Problem to work on
Given the material below, output exactly the lines from the line with "(Sn) 0.64 e |" to the line with "21.7 ×10⁻¹⁶ Ω m² |", both ends included, and no other lines.
** Opening Extracted data block **
| formula | space group | functional | result |
|---|---|---|---|
| Cs3Tl2NpCl9 | No. 164 | r2SCAN+U | mean Bader basin volume (Cs) 44.7 Å³; mean Bader basin volume (Tl) 30.7 Å³; mean Bader basin volume (Np) 18.2 Å³; mean Bader basin volume (Cl) 37.8 Å³ |
| SrLaIn6 | P4/mmm | DFT-r2SCAN | interband ε2 (0.5 eV) 52; interband ε2 (0.75 eV) 62; interband ε2 (1 eV) 54; interband ε2 (1.25 eV) 47; interband ε2 (1.5 eV) 35; interband ε2 (2 eV) 17 |
| SrNiBi3 | Pmn21 | r2SCAN+rVV10 | permittivity at 633 nm (ε1) -4.8; permittivity at 633 nm (ε2) 21 |
| Y2Ir4Ga3Sn | P-4m2 | DFT-r2SCAN | mean Bader charge (Y) 1.87 e; mean Bader charge (Ir) -1.41 e; mean Bader charge (Ga) 0.42 e; mean Bader charge (Sn) 0.64 e |
| NH4FeBP2O8(OH) | No. 14 | DFT-HSE06 | computed least direct gap 4.17 eV |
| La2O2ICl | No. 99 | r2SCAN shifted to the HSE06 gap | refractive index at 589 nm (across c) 2.09; refractive index at 589 nm (along c) 2.04 |
| LiBaSF | No. 129 | r2SCAN shifted to the HSE06 gap | onset of direct absorption at 1 per μm 4.72 eV; computed onset above band gap 0.10 eV; onset of direct absorption at 10 per μm 5.47 eV; direct absorption at 589 nm 0.00 per μm; efficiency of an ideal solar cell 0.5 μm thick by direct absorption 0.0 % |
| MgTe (magnesium telluride) | No. 136 | r2SCAN+rVV10 | electron mass (in the ab plane) 0.22 m_e; electron mass (along c) 0.20 m_e |
| La3AuC | No. 12 | DFT-r2SCAN | formation energy -0.46 eV/atom |
| LaIr2Si | I41/amd | DFT-r2SCAN | nearest neighbours (Ir–Si) 2.39 Å; nearest neighbours (La–Ir) 3.09 Å |
| Ba2AgZn2 | No. 12 | DFT-r2SCAN | plasma frequency 2.61 eV; rms Fermi velocity 3.22 ×10⁵ m/s; resistivity times mean free path 25.3 ×10⁻¹⁶ Ω m²; lowest plasma frequency 2.14 eV; highest plasma frequency 2.92 eV; resistivity times mean free path along best axis 21.7 ×10⁻¹⁶ Ω m² |
| SrMgZnAl2 | No. 44 | DFT-r2SCAN | wavelength (dip in reflectance) 470 nm; reflectance (dip in reflectance) 53 % |
| BaAs | Immm | DFT-HSE06 | computed least direct gap 1.19 eV; computed band gap with spin-orbit coupling 0.74 eV |
| K3ZnB5O10 | No. 14 | DFT-r2SCAN | nearest neighbours (B–O) 1.33 Å; nearest neighbours (Zn–O) 1.96 Å; nearest neighbours (K–O) 2.56 Å |
| LuCuS2 | No. 156 | GW (G₀W₀@r2SCAN) | quasiparticle weight at valence top 0.72; quasiparticle weight at conduction bottom 0.78 |
| NaFe2O3 | P21/m | r2SCAN+U shifted to the HSE06 gap | refractive index at 589 nm (nearly perpendicular to the ab plane) 2.15; refractive index at 589 nm (at 4° from a) 2.34; refractive index at 589 nm (along b) 2.37 |
| Rh2Sn3S3 | No. 148 | DFT-HSE06 | computed least direct gap 1.08 eV; computed band gap with spin-orbit coupling 1.01 eV; computed least direct gap with spin-orbit coupling 1.09 eV |
| ordered ZrBr1.5Cl1.5 | No. 189 | r2SCAN+rVV10 | field gradient Vzz (Zr) -13.1 ×10²¹ V/m²; field gradient's asymmetry (Zr) 0.00; quadrupole coupling size (Zr) 55.9 MHz; highest NQR line (Zr) 16.8 MHz; field gradient Vzz (Br) -11.0 ×10²¹ V/m²; field gradient's asymmetry (Br) 0.53 |
| Sc4GeCAs | No. 107 | DFT-r2SCAN | electrons per atom (filled shells, Sc 3d) 1.8; band centre from the Fermi level (filled shells, Sc 3d) -2.80 eV; electrons per atom (filled shells, Ge 4s) 1.5; band centre from the Fermi level (filled shells, Ge 4s) -8.80 eV; electrons per atom (filled shells, Ge 4p) 3.5; band centre from the Fermi level (filled shells, Ge 4p) -2.44 eV |
| La2YNi2 | No. 65 | DFT-r2SCAN | shear modulus 14.3 GPa; Young's modulus 39.3 GPa; Poisson ratio 0.38; density 6.43 g/cm³; hydrostatic bulk modulus 53.4 GPa; universal anisotropy index 0.71 |
| Ba4Bi3NiO12 | No. 229 | r2SCAN+U | field gradient Vzz (Ba) -5.17 ×10²¹ V/m²; field gradient's asymmetry (Ba) 0.00; quadrupole coupling size (Ba) 29.5 MHz; highest NQR line (Ba) 14.7 MHz; field gradient Vzz (Bi) -23.0 ×10²¹ V/m²; field gradient's asymmetry (Bi) 0.00 |
| Cs2LiMoCl6 | No. 166 | r2SCAN+U+rVV10 | nearest neighbours (Mo–Cl) 2.47 Å; nearest neighbours (Li–Cl) 2.54 Å; nearest neighbours (Cs–Cl) 3.60 Å |
| Tb4ZrAl15 | R-3m | DFT-r2SCAN | unscreened plasma energy of free electrons 3.81 eV; least unscreened plasma energy over polarisations 3.54 eV; lowest plasmon 15.30 eV; sunlight absorbed by an opaque piece 39 %; daylight through a 10 nm film 16 %; width of hyperbolic range 0.00 eV |
| Ag2Au9Ga | No. 123 | DFT-r2SCAN | mean interband ε2 from 800 to 2500 nm 27 |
** Closing Extracted data block **
Task response
| Y2Ir4Ga3Sn | P-4m2 | DFT-r2SCAN | mean Bader charge (Y) 1.87 e; mean Bader charge (Ir) -1.41 e; mean Bader charge (Ga) 0.42 e; mean Bader charge (Sn) 0.64 e |
| NH4FeBP2O8(OH) | No. 14 | DFT-HSE06 | computed least direct gap 4.17 eV |
| La2O2ICl | No. 99 | r2SCAN shifted to the HSE06 gap | refractive index at 589 nm (across c) 2.09; refractive index at 589 nm (along c) 2.04 |
| LiBaSF | No. 129 | r2SCAN shifted to the HSE06 gap | onset of direct absorption at 1 per μm 4.72 eV; computed onset above band gap 0.10 eV; onset of direct absorption at 10 per μm 5.47 eV; direct absorption at 589 nm 0.00 per μm; efficiency of an ideal solar cell 0.5 μm thick by direct absorption 0.0 % |
| MgTe (magnesium telluride) | No. 136 | r2SCAN+rVV10 | electron mass (in the ab plane) 0.22 m_e; electron mass (along c) 0.20 m_e |
| La3AuC | No. 12 | DFT-r2SCAN | formation energy -0.46 eV/atom |
| LaIr2Si | I41/amd | DFT-r2SCAN | nearest neighbours (Ir–Si) 2.39 Å; nearest neighbours (La–Ir) 3.09 Å |
| Ba2AgZn2 | No. 12 | DFT-r2SCAN | plasma frequency 2.61 eV; rms Fermi velocity 3.22 ×10⁵ m/s; resistivity times mean free path 25.3 ×10⁻¹⁶ Ω m²; lowest plasma frequency 2.14 eV; highest plasma frequency 2.92 eV; resistivity times mean free path along best axis 21.7 ×10⁻¹⁶ Ω m² |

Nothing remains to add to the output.